Print, from the listing below, the lines starting at the line containing "O 7.111 8.761 14.824" and ending at the line containing "C -1.837 10.528 18.14", exactly as they stand, and print nothing else.
==== DATA FOR ANALYSIS
W 2.307 3.821 12.584
W -0.385 5.434 12.564
W -3.067 7.151 12.617
W -3.307 9.828 12.591
W 4.441 10.343 12.613
W 0.008 0.02 12.669
W 2.523 1.109 12.741
W 10.266 1.65 12.707
W 5.036 2.184 12.703
W 7.571 3.279 12.653
W 10.063 4.39 12.705
W 4.831 4.89 12.698
W 7.378 6 12.699
W 2.081 6.552 12.679
W 4.604 7.61 12.702
W -0.582 8.185 12.669
W 7.115 8.712 12.677
W 1.941 9.315 12.713
W -0.796 10.918 12.66
O 7.593 3.169 14.733
O 2.747 0.808 14.778
O 10.082 1.433 14.782
O 5.221 2.179 14.837
O 9.894 4.786 14.779
O 5.06 4.928 14.75
O 7.645 6.015 14.806
O 1.647 6.666 14.802
O -3.092 7.286 14.771
O -0.464 8.076 14.766
O 7.111 8.761 14.824
O 1.823 9.202 14.804
O 6.932 11.297 14.824
O 4.524 7.4 14.915
O -3.263 9.828 14.911
O -0.985 10.914 14.852
H -3 8.872 15.096
H 6.584 0.033 15.189
O 7.299 0.72 15.15
P 9.098 6.044 15.268
P 0.983 8.005 15.265
H 4.58 8.987 15.296
P -2.415 11.129 15.342
P 6.639 2.185 15.372
O 4.9 9.935 15.358
P 6.493 9.978 15.47
H -0.341 1.045 15.555
H 2.489 6.004 15.719
P 4.644 6.063 15.662
H 10.136 3.913 15.769
O -0.735 1.805 16.124
P 10.629 1.833 16.118
O 3.267 5.688 16.341
H 0.129 3.156 16.631
O 10.274 3.252 16.587
H 6.57 5.456 16.845
H 6.241 7.147 16.996
C 6.721 2.63 17.113
H 3.12 4.056 17.071
H -2.575 5.603 17.131
C 9.316 5.914 17.051
C 5.771 6.164 17.061
C 1 7.988 17.066
H 3.152 8.161 17.113
C -2.524 11.397 17.096
H 3.785 0.97 17.188
H 7.758 2.97 17.223
H 6.097 3.527 17.156
O 0.629 3.822 17.158
C 6.965 10.138 17.208
H 4.25 11.242 17.205
H 8.887 0.866 17.288
H -4.975 9.691 17.257
H -3.596 11.464 17.301
C 9.973 0.808 17.411
H 8.737 5.048 17.386
H 0.859 6.947 17.381
H 0.124 8.548 17.401
H -5.825 11.213 17.373
H 2.31 9.653 17.454
H -3.354 7.981 17.622
C 2.293 8.574 17.648
O 3.034 3.278 17.669
C 9.11 7.076 18.011
H -2.052 9.465 17.982
H 8.05 7.304 18.131
C -1.837 10.528 18.14
H -0.75 10.632 18.071
H 6.894 0.775 18.237
P 1.555 3.127 18.236
H 5.293 1.51 18.283
C 6.36 1.732 18.289
H 6.015 8.508 18.298
H 5.09 9.98 18.293
H 4.676 4.912 18.438
C 5.139 5.903 18.426
C 6.108 9.593 18.354
O 1.239 1.728 18.582
H 4.323 6.608 18.597
C 10.402 1.28 18.799
H 11.487 1.177 18.912
H 10.193 2.351 18.894
C 2.455 8.31 19.141
H 1.582 5.272 19.244
H -2.114 6.741 19.261
H 2.448 7.229 19.319
H 6.974 5.329 19.406
C -3.206 6.69 19.361
H 6.18 3.433 19.544
H 9.507 5.633 19.549
H 3.442 8.662 19.461
C -2.337 10.955 19.522
H 3.72 0.575 19.597
C 6.704 2.477 19.578
H 7.775 2.722 19.574
H -0.736 4.267 19.58
C 1.42 4.258 19.625
C 6.127 6.003 19.577
H 6.553 7.006 19.598
H -3.411 10.758 19.57
H 8.596 0.644 19.748
H 0.392 8.567 19.743
H 7.774 9.613 19.678
C 6.749 9.991 19.684
H 6.843 11.081 19.72
H 1.348 10.044 19.795
H 3.884 10.932 19.815
C 9.672 0.533 19.903
C 1.378 8.967 19.983
H 2.236 4.039 20.323
C 0.064 4.143 20.32
H -3.562 8.58 20.365
C -3.662 7.513 20.554
H -1.597 9.223 20.613
H -0.044 3.129 20.718
C -1.621 10.31 20.697
H 8.23 7.318 20.794
H -0.59 10.651 20.767
H 5.266 1.587 20.932
C 6.34 1.77 20.872
H 5.064 4.69 20.943
C 5.472 5.703 20.919
C 6.051 9.477 20.937
H 6.846 0.808 20.969
H -0.111 6.172 21.015
H 5.993 8.388 20.953
H 5.034 9.857 21.029
H 4.643 6.392 21.105
H 1.543 8.817 21.052
C 10.045 1.029 21.291
H 9.792 2.088 21.404
C -0.121 5.16 21.439
H -3.071 7.281 21.442
H 11.12 0.928 21.466
H -2.276 4.949 21.549
H -2.117 10.557 21.639
H 6.624 2.376 21.736
H 6.179 5.798 21.746
H 6.596 9.787 21.831
H 9.523 0.476 22.074
H 0.735 5.109 22.122
C -1.411 4.931 22.216
H -1.397 3.955 22.708
H -1.564 5.692 22.983

A slab (C32Cl2H80MoO26P8W84, net moment 1 μB), relaxed in r2SCAN+rVV10 with the first 42 atoms held:
233
Lattice="12.9382 0 0 -5.9863 11.47 0 0 0 32.5" pbc="T T F"
W 3.862 0.273 6
W 11.586 0.819 6
W 6.373 1.365 6
W 1.159 1.912 6
W 8.883 2.458 6
W 3.669 3.004 6
W -1.545 3.55 6
W 6.179 4.096 6
W 0.965 4.643 6
W 8.69 5.189 6
W 3.476 5.735 6
W -1.738 6.281 6
W 5.986 6.827 6
W 0.772 7.374 6
W 8.497 7.92 6
W 3.283 8.466 6
W -1.931 9.012 6
W 5.793 9.558 6
W 0.579 10.104 6
W -4.635 10.651 6
W 3.09 11.197 6
W 0 0 8.235
W 7.724 0.546 8.235
W 2.51 1.092 8.235
W 10.235 1.639 8.235
W 5.021 2.185 8.235
W -0.193 2.731 8.235
W 7.531 3.277 8.235
W 2.317 3.823 8.235
W 10.042 4.37 8.235
W 4.828 4.916 8.235
W -0.386 5.462 8.235
W 7.338 6.008 8.235
W 2.124 6.554 8.235
W -3.09 7.101 8.235
W 4.635 7.647 8.235
W -0.579 8.193 8.235
W 7.145 8.739 8.235
W 1.931 9.285 8.235
W -3.283 9.832 8.235
W 4.441 10.378 8.235
W -0.772 10.924 8.235
W 8.484 7.91 10.449
W -1.932 9.02 10.446
W 3.86 0.284 10.472
W 11.582 0.815 10.468
W 6.382 1.368 10.482
W 1.149 1.907 10.461
W 8.902 2.459 10.474
W 3.672 3.005 10.465
W -1.547 3.529 10.465
W 6.182 4.095 10.468
W 0.976 4.659 10.463
W 8.69 5.181 10.475
W 3.479 5.743 10.456
W -1.733 6.287 10.451
W 5.977 6.815 10.48
W 0.78 7.398 10.465
W 3.282 8.46 10.472
W 5.783 9.55 10.484
W 0.578 10.109 10.465
W -4.644 10.656 10.463
W 3.098 11.202 10.488
W 7.725 0.56 12.648
W -0.197 2.692 12.609
W 2.309 3.863 12.599
W -0.376 5.456 12.568
W -3.078 7.141 12.618
W -3.31 9.816 12.584
W 4.458 10.354 12.639
W 0.026 0.021 12.675
W 2.536 1.085 12.706
W 5.041 2.174 12.687
W 7.566 3.277 12.667
W 10.04 4.392 12.663
W 4.811 4.885 12.7
W 7.366 5.994 12.687
W 2.089 6.61 12.669
W 4.602 7.599 12.703
W -0.588 8.184 12.676
W 7.116 8.703 12.662
W 1.941 9.337 12.692
W -0.794 10.922 12.652
W 10.283 1.651 12.764
Cl 0.623 3.959 14.584
O 5.008 4.888 14.727
O 2.728 0.811 14.771
O 5.21 2.153 14.799
O 7.564 3.178 14.76
O 9.844 4.764 14.812
O 7.604 6.001 14.803
O 1.661 6.775 14.777
O -3.116 7.262 14.789
O -0.464 8.143 14.77
O 7.054 8.721 14.791
O 1.817 9.3 14.778
O -1.002 10.922 14.845
O 6.952 11.253 14.812
O 10.355 1.679 14.875
O 4.517 7.362 14.927
O -3.279 9.816 14.853
O 7.333 0.731 15.114
H -3.022 8.87 15.076
H 6.672 0.002 15.197
H 4.466 9.062 15.243
O 4.838 9.985 15.195
P 9.038 6.053 15.297
P 0.988 8.102 15.257
P -2.44 11.12 15.314
P 6.616 2.17 15.368
P 6.434 9.948 15.414
H 10.352 4.186 15.597
H 2.432 6.072 15.638
H -0.164 0.976 15.705
P 4.578 6.009 15.656
P 10.944 2.014 16.222
O 3.167 5.655 16.27
O -0.49 1.63 16.401
O 10.9 3.518 16.552
H 6.463 5.318 16.846
C 1.05 8.122 17.046
C 6.567 2.55 17.126
C 9.227 5.904 17.076
C 5.664 6.021 17.079
H 6.134 7.005 17.093
H 3.209 8.086 17.063
C -2.596 11.224 17.081
H 5.746 3.271 17.198
H -2.636 5.737 17.178
C 6.806 10.004 17.178
H -3.677 11.185 17.249
H 9.99 0.126 17.276
H 7.489 3.115 17.301
H -1.04 4.259 17.321
H 8.759 4.951 17.347
H 7.743 9.444 17.265
H 2.516 9.669 17.319
H 3.667 0.777 17.353
H 9 1.559 17.446
H 0.814 7.115 17.398
H 0.239 8.77 17.38
H 7.048 11.05 17.389
C 10.027 1.193 17.512
C 2.402 8.61 17.58
H -1.995 9.19 17.586
H 2.302 5.129 17.653
O -0.503 4.989 17.829
H -3.636 7.93 17.841
C -1.89 10.21 17.98
H -0.817 10.422 18.002
H 7.148 0.718 18.149
C 8.853 6.968 18.103
H 7.777 7.119 18.15
H 5.528 8.487 18.09
H 5.416 1.04 18.152
C 6.395 1.51 18.229
C 5.821 9.528 18.248
H 4.9 10.111 18.191
H 4.521 4.693 18.349
C 4.978 5.688 18.4
O 1.922 5.167 18.566
H 4.153 6.38 18.573
H 11.673 1.151 18.911
C 10.628 1.477 18.889
P 0.492 4.702 18.971
H 10.654 2.56 19.053
C 2.561 8.424 19.084
O 3.358 2.2 19.297
H 2.469 7.364 19.331
H -3.535 10.012 19.334
O 0.477 3.227 19.352
H 6.769 5.079 19.431
H -2.452 6.549 19.404
H 3.571 8.719 19.371
C -2.487 10.327 19.38
C 9.394 6.491 19.457
C 6.478 2.218 19.58
H 5.741 3.022 19.568
H 9.166 5.421 19.554
C 5.92 5.753 19.587
H 6.34 6.76 19.634
H 7.426 9.139 19.588
C 6.484 9.693 19.615
H 1.583 10.278 19.62
H -2.523 11.387 19.624
H 7.461 2.7 19.673
H 0.541 8.865 19.678
H 6.774 10.739 19.748
C 1.549 9.217 19.882
H 3.839 11.209 19.856
C 9.864 0.82 20.026
H 8.827 1.162 20.009
H -0.234 6.7 19.999
Mo 1.958 2.192 20.295
H -1.617 8.544 20.289
C 0.109 5.731 20.378
C -1.768 9.605 20.504
H -3.922 8.287 20.631
H 5.2 0.916 20.725
C 8.896 7.209 20.702
H -0.795 10.053 20.695
O 1.354 0.686 20.834
C 6.205 1.335 20.785
H 5.407 8.185 20.769
C 5.692 9.236 20.832
H 6.914 0.508 20.864
H 4.806 4.417 20.888
H -1.872 4.998 20.879
C 5.219 5.427 20.897
H 1.059 5.903 20.89
H 7.843 7.004 20.893
H 1.714 9.131 20.959
H 4.78 9.816 20.974
H 4.38 6.107 21.069
H 11.531 0.801 21.418
C 10.486 1.121 21.382
C -0.893 5.111 21.353
H -2.346 9.678 21.427
H 10.463 2.195 21.586
H -0.555 4.107 21.62
H -3.483 6.879 21.579
H 6.266 1.912 21.71
H 6.297 9.363 21.732
H 5.895 5.508 21.751
Cl 2.184 3.675 22.08
H 9.951 0.619 22.191
H -1.334 6.959 22.374
C -1.019 5.94 22.626
H -0.027 6.028 23.081
H 9.95 5.217 23.191
C -1.987 5.314 23.619
H -1.653 4.314 23.904
H -2.07 5.912 24.528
========
RESULT OF THIS EXERCISE ->
O 7.111 8.761 14.824
O 1.823 9.202 14.804
O 6.932 11.297 14.824
O 4.524 7.4 14.915
O -3.263 9.828 14.911
O -0.985 10.914 14.852
H -3 8.872 15.096
H 6.584 0.033 15.189
O 7.299 0.72 15.15
P 9.098 6.044 15.268
P 0.983 8.005 15.265
H 4.58 8.987 15.296
P -2.415 11.129 15.342
P 6.639 2.185 15.372
O 4.9 9.935 15.358
P 6.493 9.978 15.47
H -0.341 1.045 15.555
H 2.489 6.004 15.719
P 4.644 6.063 15.662
H 10.136 3.913 15.769
O -0.735 1.805 16.124
P 10.629 1.833 16.118
O 3.267 5.688 16.341
H 0.129 3.156 16.631
O 10.274 3.252 16.587
H 6.57 5.456 16.845
H 6.241 7.147 16.996
C 6.721 2.63 17.113
H 3.12 4.056 17.071
H -2.575 5.603 17.131
C 9.316 5.914 17.051
C 5.771 6.164 17.061
C 1 7.988 17.066
H 3.152 8.161 17.113
C -2.524 11.397 17.096
H 3.785 0.97 17.188
H 7.758 2.97 17.223
H 6.097 3.527 17.156
O 0.629 3.822 17.158
C 6.965 10.138 17.208
H 4.25 11.242 17.205
H 8.887 0.866 17.288
H -4.975 9.691 17.257
H -3.596 11.464 17.301
C 9.973 0.808 17.411
H 8.737 5.048 17.386
H 0.859 6.947 17.381
H 0.124 8.548 17.401
H -5.825 11.213 17.373
H 2.31 9.653 17.454
H -3.354 7.981 17.622
C 2.293 8.574 17.648
O 3.034 3.278 17.669
C 9.11 7.076 18.011
H -2.052 9.465 17.982
H 8.05 7.304 18.131
C -1.837 10.528 18.14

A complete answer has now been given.